The answer must restate every entry exactly as it appears.

** INPUT DATA follows **

# Predictions of a model fitted to DFT for possibly hypothetical materials (not simulated directly)

compound  space group  theory  Δn at 589 nm
triclinic Ni(HF)2(AsF6)2  #2  ML-r2SCAN+rVV10 shifted to the HSE06 gap  0.0239
Cs2BaP4O12  I-4  ML-r2SCAN shifted to the HSE06 gap  0.0125
tetragonal SrTeMo2O8  #119  ML-r2SCAN shifted to the HSE06 gap  0.177
monoclinic Ba2(CN2)Cl2  #12  ML-r2SCAN+rVV10 shifted to the HSE06 gap  0.243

** End of INPUT DATA **

→ EXERCISE RESPONSE:
# Predictions of a model fitted to DFT for possibly hypothetical materials (not simulated directly)

compound  space group  theory  Δn at 589 nm
triclinic Ni(HF)2(AsF6)2  #2  ML-r2SCAN+rVV10 shifted to the HSE06 gap  0.0239
Cs2BaP4O12  I-4  ML-r2SCAN shifted to the HSE06 gap  0.0125
tetragonal SrTeMo2O8  #119  ML-r2SCAN shifted to the HSE06 gap  0.177
monoclinic Ba2(CN2)Cl2  #12  ML-r2SCAN+rVV10 shifted to the HSE06 gap  0.243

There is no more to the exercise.